• REQUIRED WORK: Extract each line holding the word "intermetallic" from the entries.

▼

# Properties predicted by machine learning for possibly hypothetical materials

We ran ML-r2SCAN on CrMgN2 (space group Pna21) (remark: without LO-TO splitting) and found that its highest zone-center phonon frequency is 749 cm⁻¹.
We ran ML-r2SCAN+rVV10 with HSE06 band edges on a HoS(100)/SiO2(001) (I-42d) stack, lattice match 3 (remark: this method failed a lab check; 4f levels left out) and found that its electron barrier is 2.50 eV.
When GaSr5Cu3 (space group P3m1) is calculated with ML-r2SCAN, the formation energy is -0.08 eV per atom.
When SrSnO3/PbGeO3 on NdGaO3(001) is calculated with an ML model of a dielectric-dependent hybrid + SOC (remark: this method failed a lab check), the electron barrier from the first layer into the second is -2.36 eV.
A fitted model's guesses for possibly hypothetical materials (not simulated directly).

## monoclinic Tl3IrF7 (Cm, no. 8), (110) slab
ML-DFT-r2SCAN results
γ_surf: 0.17 J m-2

## NdGaO3 (Pnma)
ML-DFT-r2SCAN results
heat of formation: -2.95 eV/atom

## Pt3Sn(111) on δ-MoN-type MoN(10−10)
ML-r2SCAN+rVV10 results
remark: this method failed a lab check
work of interfacial separation per unit area: 2.31 J m-2

## AlAs1−xPx (x = 0.625)/Al0.0625Ga0.9375As0.5625P0.4375 on Ge(110)
ML-HSE06 + spin-orbit coupling results
remark: this method failed a lab check
valence band offset ΔE_v (positive if lower in Al0.0625Ga0.9375As0.5625P0.4375): -0.61 eV

## orthorhombic PbY2O5 (Pnma, no. 62)
ML-r2SCAN+rVV10 results
predicted band gap E_g: 1.89 eV

## amorphous Hf59Si24Mg17 oxynitride with 46% N
ML-DFT-r2SCAN results
remark: a learned potential made the glass
static k value: 17.7

## Ta3InBi2O12 (C2/m)
ML-DFT-r2SCAN results
static dielectric constant ε_0: 67

## trigonal ZnBe3Se4 (P3m1, no. 156), (01-12) slab, from the bulk band edges
ML-r2SCAN+rVV10 results
ionization energy: 5.74 eV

crystal	symmetry	case	functional	result
LaSr2GeRh	Cmmm	-	ML-DFT-r2SCAN	shear modulus G 19.8 GPa
YRb2Cl5	Pnma	T = 300 K	ML-DFT-r2SCAN	kL (no isotope scattering) 0.58 W m-1 K-1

- intermetallic SrIn2Pd2 [I4/mmm]: ML-DFT (r2SCAN) unscreened Drude ħω_p 5.44 eV
- U2Re2C3 (uranium rhenium carbide) [C2/m]: ML-DFT (r2SCAN) unscreened Drude ħω_p 1.96 eV
- SrIr2Sb2 (strontium iridium antimonide) [P4/nmm]: ML-DFT (r2SCAN) unscreened Drude ħω_p 3.83 eV
- SrHf6AlIn4Co3 [Cm]: ML-DFT (r2SCAN) unscreened Drude ħω_p 2.12 eV
- intermetallic ScIr4Al8 [I4/mmm]: ML-DFT (r2SCAN) unscreened Drude ħω_p 3.96 eV
- Zr2V3C4 [P63/mmc]: ML-DFT (r2SCAN) unscreened Drude ħω_p 2.69 eV
- Nb2Pd9Te (niobium palladium telluride) [P4/mmm]: ML-DFT (r2SCAN) unscreened Drude ħω_p 2.57 eV
- CaMn2Zn9In2Pd [Pnma]: ML-DFT (r2SCAN) unscreened Drude ħω_p 3.18 eV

Surrogate-model predictions for materials that may not exist:

## orthorhombic Li5BiS4(011) [Immm, No. 71]
ML-r2SCAN results
VBM depth below vacuum: 4.9 eV

## hexagonal La5PtZn2(10-10) [P63cm, No. 185]
ML-RPBE results
adsorption energy of atomic nitrogen at the GGA-RPBE level: -2.4 eV

## Ca0.7La0.3O1.15–4H-SiC interface
ML-r²SCAN with hybrid band edges results
remark: a learned potential made the glass; this method failed a lab check
conduction band offset (Ca0.7La0.3O1.15 relative to 4H-SiC): -0.5 eV

## amorphous Al50Zr31Hf19 oxide
ML-r2SCAN results
remark: a learned potential made the glass
ε(0): 15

{"formula": "film of ε-Cu15Si4(100) on Cs2Te(001) [Pnma]", "xc": "ML-r2SCAN+rVV10 with HSE06 band edges", "remark": "this method failed a lab check", "electron barrier [eV]": 1.1}
{"formula": "lead(II) metavanadate", "sg": "Pbcn", "xc": "ML-r2SCAN+U", "bulk modulus [GPa]": 94}
{"formula": "K3AlSbF9", "sg": "R3m", "xc": "ML-r2SCAN+rVV10", "bulk modulus [GPa]": 40}
{"formula": "trigonal TiS2(0001)/cubic PbS(100) interface", "xc": "ML-r2SCAN+rVV10", "remark": "this method failed a lab check", "work of separation [J/m²]": 0.5}
{"formula": "Cu2Mg2TcO6", "sg": "C2/m", "xc": "ML-r²SCAN", "static dielectric constant": 10}
{"formula": "MgScMn8In2", "sg": "R3m", "xc": "ML-r²SCAN", "bulk modulus [GPa]": 62}
{"formula": "FeGaO4", "sg": "I41md", "xc": "ML-r2SCAN+U", "plasma frequency [eV]": 1.1}
{"formula": "MgCd7O8", "sg": "F-43m", "case": "O diffusing interstitially, path: the easiest", "xc": "ML-HSE06 on a learned potential's paths", "migration barrier [eV]": 1.3}
{"formula": "Sc8Ta3Ti4AgN13", "sg": "P4/mmm", "case": "neutral N vacancy, N-rich", "xc": "ML-r²SCAN", "formation energy [eV]": 2.1}
{"formula": "AlAs(001)–Ir2Si interface", "xc": "ML-r2SCAN with HSE06 band edges", "remark": "this method failed a lab check", "electron barrier [eV]": 0.9}
{"formula": "InAlP2(001)–Ba interface", "xc": "ML-r²SCAN", "interface energy [J/m²]": -1.9}
{"formula": "K4Nb2Cu2Ag2S9", "sg": "P-1", "xc": "ML-r2SCAN+rVV10", "hole mass [m_e]": 3.0}
{"formula": "ScCoSiIr4Pd", "sg": "Pnma", "xc": "ML-r²SCAN", "mean linear thermal expansion at 300 K [ppm/K]": 8}
{"formula": "MgAuF5", "sg": "P-1", "case": "(032) surface, from the bulk band edges", "xc": "ML-HSE06", "ionization potential [eV]": 10.5}
{"formula": "Ba9Ca6Si10Ge5O45", "sg": "Pbcn", "xc": "ML-r²SCAN", "formation energy [eV per atom]": -3.0}
{"formula": "amorphous Ta37Si47Ca16", "xc": "ML-r²SCAN", "remark": "a learned potential made the glass", "density [g/cm³]": 7.5}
Q: What does ML-RPBE give for the (010) surface of MoAlSb (space group Fdd2)?
A: The C adsorption energy (RPBE) is 2.02 eV.

Task: estimate the ML-RPBE result for the OsHf2Si2 (1 1 0) surface (space group C2/m, monoclinic).
Answer: H adsorption energy (RPBE) -0.79 eV

Task: estimate the ML-r2SCAN result for Hf3Mn on amorphous Al2O3 (remark: a learned potential made the glass; this method failed a lab check).
Answer: effective work function 3.64 eV

Q: What does ML-r2SCAN+U give for IrInFe2O6 (space group Ibca, orthorhombic)?
A: The estimated band gap Eg is 0.91 eV.

Task: estimate the ML-r2SCAN result for the Hf6C (01-12) surface (space group P-3m1, trigonal).
Answer: surface energy γ 2.01 J/m²

Task: estimate the ML-HSE06 result for Tc4Ge7 (space group P-4c2).
Answer: estimated band gap Eg 1.09 eV

Q: What does ML-r2SCAN give for the RuMn3Ho4Si4 (2 0 1) surface (space group Pm, monoclinic)?
A: The vacuum work function is 3.59 eV.

Q: What does ML-r2SCAN+D3 give for amorphous Se27Sb33S40 (remark: a learned potential made the glass)?
A: The estimated bandgap energy with band tails omitted is 1.45 eV.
crystal; space group; functional; magnetization M [μB per atom]
cubic HfVIr₃Au₁₃; F4̄3m, #216; ML-r2SCAN; 0.00
rhombohedral MnAuGe₂; R3̄m, #166; ML-r2SCAN; 0.00
triclinic Ge₈AlSn₁₅O₄₀; P1, #1; ML-r²SCAN+U; 0.00
K2Y2B2TeO10; P21/c; ML-r2SCAN; 0.00
Gd5Ti3O; I4/mcm; ML-r2SCAN; 0.47
monoclinic CsK₂AlGa₂O₆; P2₁/c, #14; ML-r2SCAN; 0.00
monoclinic Al₂V₂CdMoPd₁₈; P2/m, #10; ML-r2SCAN; 0.00
tetragonal RaSr₃Zr₄O₁₂; P4/mmm, #123; ML-r²SCAN+U; 0.00
triclinic La₉BiSe₁₄; P1, #1; ML-r²SCAN+rVV10; 0.00
orthorhombic RbY₂ThTe₂; Amm2, #38; ML-r2SCAN; 0.00
orthorhombic Ac₅Po₃SeS₄; P222, #16; ML-r²SCAN+rVV10; 0.00
CoPt6Te; Fm-3m; ML-r2SCAN; 0.00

Learned estimates of DFT results for real and hypothetical materials

P63/mmc TaS2(0001) on P-1 Mg2V2O7(001) was studied in ML-r2SCAN+rVV10 (remark: this method failed a lab check), where its work of separation equals 0.33 J/m². NbAs(001) [I4_1md]/Bi2Te3(0001) [R-3m] was studied in ML-r2SCAN+rVV10 (remark: this method failed a lab check), where its work of separation equals 2.23 J/m².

Machine-learning estimates for possibly hypothetical materials.

ML-r2SCAN gives amorphous Co67P33 (remark: a learned potential made the glass; the modulus is about 15% above a fully relaxed glass's) a modulus of elasticity in tension of 178 GPa.
ML-r2SCAN predicts that amorphous B16Fe61P23 alloy (remark: a learned potential made the glass; the modulus is about 15% above a fully relaxed glass's) has a modulus of elasticity in tension of 166 GPa.
ML-r2SCAN predicts that amorphous B19Co70Ti11 alloy (remark: a learned potential made the glass; the modulus is about 15% above a fully relaxed glass's) has a modulus of elasticity in tension of 177 GPa.
ML-r²SCAN+rVV10 gives a-HfNbOxNy (Hf:Nb = 95:5, O:N = 85:15) (remark: a learned potential made the glass) a modulus of elasticity in tension of 156 GPa.
ML-r²SCAN+rVV10 gives amorphous Ti66Nb28Bi6 oxide (remark: a learned potential made the glass) a modulus of elasticity in tension of 103 GPa.
ML-r²SCAN+rVV10 gives a-Ba0.59B0.41O1.205 (remark: a learned potential made the glass) a modulus of elasticity in tension of 41 GPa.
ML-r²SCAN+rVV10 predicts that a-As26Se28Si46 (remark: a learned potential made the glass) has a modulus of elasticity in tension of 41 GPa.
ML-r²SCAN+rVV10 predicts that a-B0.6Ge0.4O1.7 (remark: a learned potential made the glass) has a modulus of elasticity in tension of 32 GPa.
ML-r²SCAN+rVV10 gives amorphous In35Si27Sn27W11 oxide (remark: a learned potential made the glass) a modulus of elasticity in tension of 88 GPa.
ML-r²SCAN+rVV10 gives a-P15Si85 (remark: a learned potential made the glass) a modulus of elasticity in tension of 90 GPa.
ML-r2SCAN predicts that amorphous Mg20Pd30Ti22Zr28 alloy (remark: a learned potential made the glass; the modulus is about 15% above a fully relaxed glass's) has a modulus of elasticity in tension of 76 GPa.
ML-r²SCAN+rVV10 predicts that a-Hf0.67Ti0.18Lu0.15O1.925 (remark: a learned potential made the glass) has a modulus of elasticity in tension of 140 GPa.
# Properties predicted by machine learning for real and hypothetical materials

Calculations on amorphous SiO2/HfO2 with a mixed-oxide dipole layer (50% Ba, 50% W) with ML-r2SCAN (remark: a learned potential made the glass; this method failed a lab check; the HfO2 is largely crystalline) yield a threshold voltage shift ΔVth of -0.815 V.
With ML-r2SCAN, we obtain for amorphous SiO2/HfO2 with a mixed-oxide dipole layer (50% Ag, 50% Ge) (remark: a learned potential made the glass; this method failed a lab check; the HfO2 is largely crystalline) a threshold voltage shift ΔVth of -0.710 V.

Estimates, from a fitted model

Properties of Zr$_{1.2}$Fe$_{0.8}$P
ML-estimated transverse acoustic velocity: 4.12 km/s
1. NbTi2 (P6/mmm), (11-22) slab: ML-r2SCAN+rVV10 electron work function 3.84 eV
2. Rb3NdSb2Te6 (P-3): ML-r²SCAN ΔH_f -0.99 eV atom⁻¹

Machine-learning estimates for real and hypothetical materials (not simulated directly).

compound & space group & functional & result \\
\hline
corundum-type Mg$_{4}$Nb$_{2}$O$_{9}$ (0001) with a pyrite-type RuTe$_{2}$ (100) overlayer & - & ML-r²SCAN+rVV10 & interface dipole potential 0.07 eV \\
NaYb(CN2)2 & Pbcn & ML-DFT-r2SCAN & pressure derivative of the band gap 17 meV/GPa \\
{"compound": "Na0.5K0.5SbO3–Ba0.5Pb0.5Zr0.75Hf0.25O3 heterointerface on LaInO3(001)", "method": "an ML model of a dielectric-dependent hybrid + SOC", "remark": "this method failed a lab check", "valence band offset ΔE_v (positive if lower in the second layer) [eV]": -0.87}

Output of a DFT surrogate for possibly hypothetical materials (not first-principles results)

ML-r²SCAN run on La2AgZn6 (Fm-3m), (111) surface finished: surface energy σ = 1.03 J/m^2
ML-r²SCAN run on Sn (tin) (P63/mmc, no. 194), isolated O solute atom finished: dissolution energy from the elemental solute = -0.32 eV
ML-r2SCAN+rVV10 run on BaAuBi(100) surface (I41md, no. 109) finished: surface energy σ = 0.64 J/m^2
ML-r2SCAN+U run on Cu3CoO3 (R-3c), (01-12) surface finished: ionisation energy = 5.18 eV
ML-HSE run on Sr2Y3C2O8F5 (Pba2, no. 32) finished: electronic contribution to the dielectric constant = 2.70
ML-r²SCAN run on Sc-doped Al at 700 K finished: free energy of grain boundary segregation = -0.37 eV
ML-r2SCAN+rVV10 with HSE06 band edges run on monolayer MoSSe (S side down) on Sc(10-10) (remark: this method failed a lab check) finished: Ec − EF at the interface = 0.90 eV
ML-RPBE run on NbS4(100) surface (P4/mcc, no. 124) finished: Ead of N using RPBE = 1.96 eV
ML-r2SCAN+rVV10 with HSE06 band edges run on Fm-3m NaF(100) on Pnma BaSi2O5(100) finished: hole barrier from NaF into BaSi2O5 = -1.55 eV
ML-r2SCAN with HSE06 band edges run on Sr3Mg2H10 (C2, no. 5), missing hydrogen atom, in the growth that favours it most (remark: further charges may be stable) finished: ΔHf (EF = E_VBM + Eg/2) = -0.02 eV
ML-r²SCAN run on ErPtGe(101) surface (Pnma, no. 62) finished: vacuum work function = 3.30 eV
ML-HSE run on ordered Mg0.75Hg0.25Se (P-4m2, no. 115), cobalt at the magnesium position (remark: further charges may be stable) finished: (-1/0) thermodynamic transition level above the valence band edge = 2.35 eV
ML-r2SCAN+rVV10 run on NaDyS2 (R-3m), (11-26) surface, from the bulk band edges (remark: 4f levels left out) finished: ionisation energy = 5.48 eV
an ML model of the study of a defect (r2SCAN, against HSE06's band edges) run on AlNbO4 (aluminum niobate) (C2/m, no. 12), zinc at the aluminum position (remark: further charges may be stable) finished: defect formation energy at mid-gap under the most favorable growth conditions = 1.09 eV
ML-r²SCAN run on BaTeO4 (barium tellurate) (P21/c, no. 14), (100) surface plane finished: ionisation energy = 5.35 eV
ML-r²SCAN run on LaScGaN3(021) surface (Cc, no. 9) finished: ionisation energy = 3.60 eV
ML-r2SCAN with hybrid band edges run on InAs–amorphous HfO1.22N0.52 interface (remark: a learned potential made the glass; this method failed a lab check) finished: conduction-edge offset (Hf1O1.22N0.52 minus InAs) = 2.70 eV
ML-r²SCAN run on CaGa2O4 (calcium gallate) (Ama2, no. 40) finished: estimated bandgap = 3.59 eV
ML-HSE06, on the structure from r2SCANh run on CdRuTeO6 (P-31c, no. 163) finished: high-frequency dielectric constant (HSE06) = 4.96
ML-r²SCAN run on AgIn2AsSe2 (I-4m2), (001) surface finished: ionisation energy = 5.48 eV
ML-r2SCAN with HSE06's shift run on non-crystalline Y–As–Sb–Se (1 at.% Y, 15 at.% As, 3 at.% Sb and 81 at.% Se) (remark: a learned potential made the glass; this method failed a lab check) finished: estimated Tauc gap = 1.44 eV
an ML model of a learned potential run on GeAsTe glass (atomic ratio Ge:As:Te = 15:4:81) finished: mass density = 5.45 g cm⁻³
ML-GGA-PBEsol run on Hf2Al (I4/mcm), (112) surface finished: vacuum work function = 3.78 eV
ML-r2SCAN+rVV10 run on La(NO3)3 (P21/c, no. 14) finished: effective hole mass = 15.2 m₀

monoclinic Ca4Mg (C2/m) | ML-DFT-r2SCAN | resistivity at 300 K 16.9 μΩ cm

Formula	Space group	Method	Remark	Result
Al3Sc(111) on In2O3(11−20) (corundum structure)	-	ML-r²SCAN+rVV10	this method failed a lab check	W_sep 2.3 J/m2
InCa3P3	Pnma, #62	ML-r2SCAN	-	electron effective mass m* 0.4 m_e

▲

• OUTPUT OF THE EXERCISE:
- intermetallic SrIn2Pd2 [I4/mmm]: ML-DFT (r2SCAN) unscreened Drude ħω_p 5.44 eV
- intermetallic ScIr4Al8 [I4/mmm]: ML-DFT (r2SCAN) unscreened Drude ħω_p 3.96 eV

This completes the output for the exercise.